Try it: Nothing outside the range is wanted. Repeat exactly the lines below from the one with "modulus K 28 GPa" through the one with "Calculations on Ga2AsSb".

┌─ Extracted material

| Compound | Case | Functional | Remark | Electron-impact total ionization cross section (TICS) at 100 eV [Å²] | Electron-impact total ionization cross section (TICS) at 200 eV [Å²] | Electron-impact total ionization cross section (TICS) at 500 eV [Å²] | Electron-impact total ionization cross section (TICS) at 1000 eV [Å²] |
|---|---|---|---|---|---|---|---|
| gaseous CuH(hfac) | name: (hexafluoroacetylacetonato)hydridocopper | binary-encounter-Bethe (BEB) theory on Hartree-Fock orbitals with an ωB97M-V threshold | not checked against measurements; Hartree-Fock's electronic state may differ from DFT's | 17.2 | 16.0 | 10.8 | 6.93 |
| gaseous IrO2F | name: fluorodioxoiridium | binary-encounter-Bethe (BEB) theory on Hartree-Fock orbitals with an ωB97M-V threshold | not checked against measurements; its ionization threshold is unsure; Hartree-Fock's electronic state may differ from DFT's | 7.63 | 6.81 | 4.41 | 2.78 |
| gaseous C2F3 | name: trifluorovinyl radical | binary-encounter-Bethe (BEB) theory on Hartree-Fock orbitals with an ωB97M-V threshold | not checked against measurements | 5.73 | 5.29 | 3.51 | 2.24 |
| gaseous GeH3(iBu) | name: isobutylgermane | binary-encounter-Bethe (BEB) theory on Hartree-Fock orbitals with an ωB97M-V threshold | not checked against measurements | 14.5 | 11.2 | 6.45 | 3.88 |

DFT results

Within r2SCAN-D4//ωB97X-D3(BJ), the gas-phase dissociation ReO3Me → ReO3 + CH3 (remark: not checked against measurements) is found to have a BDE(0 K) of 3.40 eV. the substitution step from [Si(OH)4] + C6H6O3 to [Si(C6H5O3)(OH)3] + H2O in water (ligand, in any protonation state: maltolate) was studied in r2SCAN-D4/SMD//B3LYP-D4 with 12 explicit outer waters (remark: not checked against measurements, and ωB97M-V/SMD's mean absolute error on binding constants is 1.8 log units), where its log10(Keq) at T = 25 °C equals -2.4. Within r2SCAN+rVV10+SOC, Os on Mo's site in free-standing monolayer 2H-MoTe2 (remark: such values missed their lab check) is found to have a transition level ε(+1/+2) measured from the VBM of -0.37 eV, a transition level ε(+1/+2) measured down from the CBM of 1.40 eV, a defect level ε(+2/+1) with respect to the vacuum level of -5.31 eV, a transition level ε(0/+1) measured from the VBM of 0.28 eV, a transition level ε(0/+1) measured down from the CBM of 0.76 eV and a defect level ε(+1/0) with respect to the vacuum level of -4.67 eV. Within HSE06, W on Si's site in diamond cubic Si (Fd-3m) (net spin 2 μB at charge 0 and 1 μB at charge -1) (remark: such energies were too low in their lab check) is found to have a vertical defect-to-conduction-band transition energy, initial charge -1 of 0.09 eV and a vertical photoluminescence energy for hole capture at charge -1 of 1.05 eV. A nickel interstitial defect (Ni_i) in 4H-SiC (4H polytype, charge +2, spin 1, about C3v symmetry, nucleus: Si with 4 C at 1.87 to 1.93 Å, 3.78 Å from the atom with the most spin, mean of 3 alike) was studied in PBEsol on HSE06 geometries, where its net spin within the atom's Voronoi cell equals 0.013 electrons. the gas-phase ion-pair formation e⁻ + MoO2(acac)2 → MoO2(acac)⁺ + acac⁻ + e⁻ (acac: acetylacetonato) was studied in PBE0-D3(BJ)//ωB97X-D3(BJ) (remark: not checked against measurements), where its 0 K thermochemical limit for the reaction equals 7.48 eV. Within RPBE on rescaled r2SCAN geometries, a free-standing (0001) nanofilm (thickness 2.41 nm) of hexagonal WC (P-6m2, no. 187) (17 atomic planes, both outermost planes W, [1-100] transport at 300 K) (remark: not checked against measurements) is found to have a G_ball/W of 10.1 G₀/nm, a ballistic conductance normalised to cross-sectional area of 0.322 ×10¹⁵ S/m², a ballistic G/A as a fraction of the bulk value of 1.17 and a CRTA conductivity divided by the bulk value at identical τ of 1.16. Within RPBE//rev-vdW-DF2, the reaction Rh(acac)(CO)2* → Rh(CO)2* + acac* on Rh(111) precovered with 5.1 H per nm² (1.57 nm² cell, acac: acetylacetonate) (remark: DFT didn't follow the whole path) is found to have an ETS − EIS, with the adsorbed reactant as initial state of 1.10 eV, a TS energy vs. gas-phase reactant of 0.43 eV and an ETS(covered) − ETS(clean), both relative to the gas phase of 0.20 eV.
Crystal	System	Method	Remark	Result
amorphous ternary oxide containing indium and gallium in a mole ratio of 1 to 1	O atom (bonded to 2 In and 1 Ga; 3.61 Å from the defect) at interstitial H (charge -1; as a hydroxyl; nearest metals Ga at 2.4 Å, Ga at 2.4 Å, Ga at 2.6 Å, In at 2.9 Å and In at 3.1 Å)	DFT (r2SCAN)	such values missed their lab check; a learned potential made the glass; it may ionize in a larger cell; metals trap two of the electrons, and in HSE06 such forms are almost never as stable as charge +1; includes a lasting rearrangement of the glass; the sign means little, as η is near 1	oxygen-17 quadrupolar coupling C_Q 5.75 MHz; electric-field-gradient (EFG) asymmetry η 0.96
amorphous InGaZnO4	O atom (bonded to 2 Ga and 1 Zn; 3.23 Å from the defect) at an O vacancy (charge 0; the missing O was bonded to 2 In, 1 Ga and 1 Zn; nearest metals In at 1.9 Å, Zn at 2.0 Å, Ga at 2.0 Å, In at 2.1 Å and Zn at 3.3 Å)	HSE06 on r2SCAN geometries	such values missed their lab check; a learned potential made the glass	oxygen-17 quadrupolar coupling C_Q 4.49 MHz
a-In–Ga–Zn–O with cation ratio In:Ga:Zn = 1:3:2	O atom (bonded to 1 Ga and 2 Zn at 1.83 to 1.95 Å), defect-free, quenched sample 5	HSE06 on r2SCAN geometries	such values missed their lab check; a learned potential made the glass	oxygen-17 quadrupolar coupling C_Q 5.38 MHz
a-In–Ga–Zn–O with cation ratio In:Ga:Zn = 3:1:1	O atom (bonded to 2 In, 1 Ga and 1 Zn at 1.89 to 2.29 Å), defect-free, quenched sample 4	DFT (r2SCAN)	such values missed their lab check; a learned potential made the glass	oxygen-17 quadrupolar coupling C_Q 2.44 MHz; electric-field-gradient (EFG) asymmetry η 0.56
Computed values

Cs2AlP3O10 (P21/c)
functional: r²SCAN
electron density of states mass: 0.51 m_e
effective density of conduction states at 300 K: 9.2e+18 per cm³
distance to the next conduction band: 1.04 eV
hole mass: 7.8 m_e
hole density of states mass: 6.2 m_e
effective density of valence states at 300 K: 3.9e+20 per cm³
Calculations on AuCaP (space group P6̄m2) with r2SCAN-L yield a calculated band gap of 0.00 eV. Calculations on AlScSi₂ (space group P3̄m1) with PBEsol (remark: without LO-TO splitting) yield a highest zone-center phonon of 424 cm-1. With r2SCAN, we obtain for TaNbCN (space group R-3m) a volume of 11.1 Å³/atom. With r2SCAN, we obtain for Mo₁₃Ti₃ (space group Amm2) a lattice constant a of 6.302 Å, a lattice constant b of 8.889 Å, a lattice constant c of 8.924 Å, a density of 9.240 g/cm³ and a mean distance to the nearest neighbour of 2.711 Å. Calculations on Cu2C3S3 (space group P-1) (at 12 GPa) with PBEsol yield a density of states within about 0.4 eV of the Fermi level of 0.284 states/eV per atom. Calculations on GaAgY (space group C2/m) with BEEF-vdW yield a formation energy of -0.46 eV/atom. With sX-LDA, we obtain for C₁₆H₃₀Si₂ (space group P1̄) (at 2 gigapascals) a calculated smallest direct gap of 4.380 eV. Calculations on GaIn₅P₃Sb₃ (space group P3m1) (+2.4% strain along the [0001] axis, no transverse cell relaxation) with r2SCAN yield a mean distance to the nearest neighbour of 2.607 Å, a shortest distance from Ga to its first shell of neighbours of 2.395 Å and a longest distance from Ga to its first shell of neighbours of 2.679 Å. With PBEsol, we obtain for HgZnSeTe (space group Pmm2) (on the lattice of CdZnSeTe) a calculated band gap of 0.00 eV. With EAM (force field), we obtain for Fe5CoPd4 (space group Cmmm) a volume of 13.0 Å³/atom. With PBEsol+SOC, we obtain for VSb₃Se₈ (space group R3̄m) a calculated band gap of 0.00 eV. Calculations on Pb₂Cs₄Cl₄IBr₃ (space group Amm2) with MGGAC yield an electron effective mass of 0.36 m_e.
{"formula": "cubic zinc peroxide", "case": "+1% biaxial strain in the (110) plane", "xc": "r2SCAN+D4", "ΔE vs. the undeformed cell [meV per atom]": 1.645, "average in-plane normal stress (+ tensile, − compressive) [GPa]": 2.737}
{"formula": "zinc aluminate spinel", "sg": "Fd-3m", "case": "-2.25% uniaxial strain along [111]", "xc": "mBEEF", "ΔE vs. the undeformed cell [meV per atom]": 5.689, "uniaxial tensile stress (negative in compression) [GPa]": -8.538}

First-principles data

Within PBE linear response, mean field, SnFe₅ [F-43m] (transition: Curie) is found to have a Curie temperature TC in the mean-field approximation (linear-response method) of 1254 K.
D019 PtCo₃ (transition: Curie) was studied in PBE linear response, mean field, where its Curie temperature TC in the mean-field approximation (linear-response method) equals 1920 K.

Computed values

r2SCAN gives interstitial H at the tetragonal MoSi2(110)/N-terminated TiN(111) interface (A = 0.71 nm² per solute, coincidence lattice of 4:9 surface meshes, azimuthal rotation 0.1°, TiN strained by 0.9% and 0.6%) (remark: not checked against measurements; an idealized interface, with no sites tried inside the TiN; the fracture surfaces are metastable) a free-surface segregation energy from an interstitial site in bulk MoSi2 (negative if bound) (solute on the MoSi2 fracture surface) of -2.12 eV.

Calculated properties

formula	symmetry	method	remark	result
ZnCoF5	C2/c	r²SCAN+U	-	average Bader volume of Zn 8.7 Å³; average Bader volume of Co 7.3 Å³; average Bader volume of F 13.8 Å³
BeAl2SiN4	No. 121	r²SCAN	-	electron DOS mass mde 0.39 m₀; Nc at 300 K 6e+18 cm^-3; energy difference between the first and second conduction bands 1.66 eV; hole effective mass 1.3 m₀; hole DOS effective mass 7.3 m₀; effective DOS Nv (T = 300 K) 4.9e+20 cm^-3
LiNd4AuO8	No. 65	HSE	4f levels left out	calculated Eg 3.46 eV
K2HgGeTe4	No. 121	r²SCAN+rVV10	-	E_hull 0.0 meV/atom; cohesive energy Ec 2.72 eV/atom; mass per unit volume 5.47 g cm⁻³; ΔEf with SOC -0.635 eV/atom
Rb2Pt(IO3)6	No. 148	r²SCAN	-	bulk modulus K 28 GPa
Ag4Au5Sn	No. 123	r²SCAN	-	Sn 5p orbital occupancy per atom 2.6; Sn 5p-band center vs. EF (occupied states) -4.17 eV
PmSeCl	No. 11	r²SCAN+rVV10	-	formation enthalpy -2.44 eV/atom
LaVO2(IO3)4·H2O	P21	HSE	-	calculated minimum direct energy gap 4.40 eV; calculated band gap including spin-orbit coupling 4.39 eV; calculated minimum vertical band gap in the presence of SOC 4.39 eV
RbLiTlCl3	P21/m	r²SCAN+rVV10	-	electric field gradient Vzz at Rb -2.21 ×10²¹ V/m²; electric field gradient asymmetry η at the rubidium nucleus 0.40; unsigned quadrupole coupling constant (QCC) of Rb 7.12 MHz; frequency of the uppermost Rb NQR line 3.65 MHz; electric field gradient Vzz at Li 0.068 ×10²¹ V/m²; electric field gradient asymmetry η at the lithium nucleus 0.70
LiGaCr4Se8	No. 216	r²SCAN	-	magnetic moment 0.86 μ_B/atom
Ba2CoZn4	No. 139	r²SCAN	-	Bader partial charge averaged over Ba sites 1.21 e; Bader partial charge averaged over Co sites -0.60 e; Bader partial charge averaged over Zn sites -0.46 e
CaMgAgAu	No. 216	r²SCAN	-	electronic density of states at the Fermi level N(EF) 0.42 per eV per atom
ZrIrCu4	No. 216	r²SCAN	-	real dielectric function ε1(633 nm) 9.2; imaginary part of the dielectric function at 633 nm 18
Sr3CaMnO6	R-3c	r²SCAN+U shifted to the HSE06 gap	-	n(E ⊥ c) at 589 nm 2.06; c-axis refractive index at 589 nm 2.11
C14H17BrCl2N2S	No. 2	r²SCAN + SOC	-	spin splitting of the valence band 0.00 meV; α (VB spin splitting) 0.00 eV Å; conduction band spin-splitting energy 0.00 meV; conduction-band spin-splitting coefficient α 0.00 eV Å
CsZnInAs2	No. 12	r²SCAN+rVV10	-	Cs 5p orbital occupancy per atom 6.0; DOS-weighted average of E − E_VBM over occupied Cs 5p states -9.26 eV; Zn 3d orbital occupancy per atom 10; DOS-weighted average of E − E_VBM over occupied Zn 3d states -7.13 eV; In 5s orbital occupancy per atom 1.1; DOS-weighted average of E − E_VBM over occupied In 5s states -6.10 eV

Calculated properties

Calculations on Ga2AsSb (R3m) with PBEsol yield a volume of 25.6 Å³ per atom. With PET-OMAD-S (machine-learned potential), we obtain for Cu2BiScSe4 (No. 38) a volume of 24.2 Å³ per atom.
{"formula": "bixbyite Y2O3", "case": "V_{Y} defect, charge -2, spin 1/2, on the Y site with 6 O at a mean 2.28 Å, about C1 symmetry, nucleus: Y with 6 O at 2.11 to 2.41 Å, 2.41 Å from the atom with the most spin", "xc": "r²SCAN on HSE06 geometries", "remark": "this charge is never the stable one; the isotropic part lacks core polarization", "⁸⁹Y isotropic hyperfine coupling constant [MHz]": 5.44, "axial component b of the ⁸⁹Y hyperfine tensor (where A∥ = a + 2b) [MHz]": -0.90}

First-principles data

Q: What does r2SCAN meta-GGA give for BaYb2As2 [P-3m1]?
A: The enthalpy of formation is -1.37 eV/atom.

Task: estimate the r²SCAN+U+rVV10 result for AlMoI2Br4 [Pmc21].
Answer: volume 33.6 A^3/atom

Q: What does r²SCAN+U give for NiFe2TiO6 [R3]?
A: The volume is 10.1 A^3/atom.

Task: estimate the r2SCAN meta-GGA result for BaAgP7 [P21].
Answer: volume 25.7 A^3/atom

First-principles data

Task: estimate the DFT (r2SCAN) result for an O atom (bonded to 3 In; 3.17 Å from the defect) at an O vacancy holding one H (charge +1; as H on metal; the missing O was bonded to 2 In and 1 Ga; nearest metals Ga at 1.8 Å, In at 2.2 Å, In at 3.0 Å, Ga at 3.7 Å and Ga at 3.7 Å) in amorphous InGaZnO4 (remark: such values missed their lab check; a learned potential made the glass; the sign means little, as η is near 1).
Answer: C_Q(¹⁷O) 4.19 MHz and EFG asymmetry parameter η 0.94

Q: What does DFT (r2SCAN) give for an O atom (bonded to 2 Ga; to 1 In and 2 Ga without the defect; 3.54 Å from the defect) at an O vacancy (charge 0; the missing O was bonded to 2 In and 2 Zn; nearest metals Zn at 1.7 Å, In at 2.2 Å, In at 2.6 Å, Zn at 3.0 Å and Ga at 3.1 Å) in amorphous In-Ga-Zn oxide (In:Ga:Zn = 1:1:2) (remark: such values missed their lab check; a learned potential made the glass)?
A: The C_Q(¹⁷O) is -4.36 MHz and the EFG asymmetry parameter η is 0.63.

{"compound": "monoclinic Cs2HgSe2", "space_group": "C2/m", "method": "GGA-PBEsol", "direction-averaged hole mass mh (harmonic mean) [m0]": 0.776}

└─

Your solution:
Rb2Pt(IO3)6	No. 148	r²SCAN	-	bulk modulus K 28 GPa
Ag4Au5Sn	No. 123	r²SCAN	-	Sn 5p orbital occupancy per atom 2.6; Sn 5p-band center vs. EF (occupied states) -4.17 eV
PmSeCl	No. 11	r²SCAN+rVV10	-	formation enthalpy -2.44 eV/atom
LaVO2(IO3)4·H2O	P21	HSE	-	calculated minimum direct energy gap 4.40 eV; calculated band gap including spin-orbit coupling 4.39 eV; calculated minimum vertical band gap in the presence of SOC 4.39 eV
RbLiTlCl3	P21/m	r²SCAN+rVV10	-	electric field gradient Vzz at Rb -2.21 ×10²¹ V/m²; electric field gradient asymmetry η at the rubidium nucleus 0.40; unsigned quadrupole coupling constant (QCC) of Rb 7.12 MHz; frequency of the uppermost Rb NQR line 3.65 MHz; electric field gradient Vzz at Li 0.068 ×10²¹ V/m²; electric field gradient asymmetry η at the lithium nucleus 0.70
LiGaCr4Se8	No. 216	r²SCAN	-	magnetic moment 0.86 μ_B/atom
Ba2CoZn4	No. 139	r²SCAN	-	Bader partial charge averaged over Ba sites 1.21 e; Bader partial charge averaged over Co sites -0.60 e; Bader partial charge averaged over Zn sites -0.46 e
CaMgAgAu	No. 216	r²SCAN	-	electronic density of states at the Fermi level N(EF) 0.42 per eV per atom
ZrIrCu4	No. 216	r²SCAN	-	real dielectric function ε1(633 nm) 9.2; imaginary part of the dielectric function at 633 nm 18
Sr3CaMnO6	R-3c	r²SCAN+U shifted to the HSE06 gap	-	n(E ⊥ c) at 589 nm 2.06; c-axis refractive index at 589 nm 2.11
C14H17BrCl2N2S	No. 2	r²SCAN + SOC	-	spin splitting of the valence band 0.00 meV; α (VB spin splitting) 0.00 eV Å; conduction band spin-splitting energy 0.00 meV; conduction-band spin-splitting coefficient α 0.00 eV Å
CsZnInAs2	No. 12	r²SCAN+rVV10	-	Cs 5p orbital occupancy per atom 6.0; DOS-weighted average of E − E_VBM over occupied Cs 5p states -9.26 eV; Zn 3d orbital occupancy per atom 10; DOS-weighted average of E − E_VBM over occupied Zn 3d states -7.13 eV; In 5s orbital occupancy per atom 1.1; DOS-weighted average of E − E_VBM over occupied In 5s states -6.10 eV

Calculated properties

Calculations on Ga2AsSb (R3m) with PBEsol yield a volume of 25.6 Å³ per atom. With PET-OMAD-S (machine-learned potential), we obtain for Cu2BiScSe4 (No. 38) a volume of 24.2 Å³ per atom.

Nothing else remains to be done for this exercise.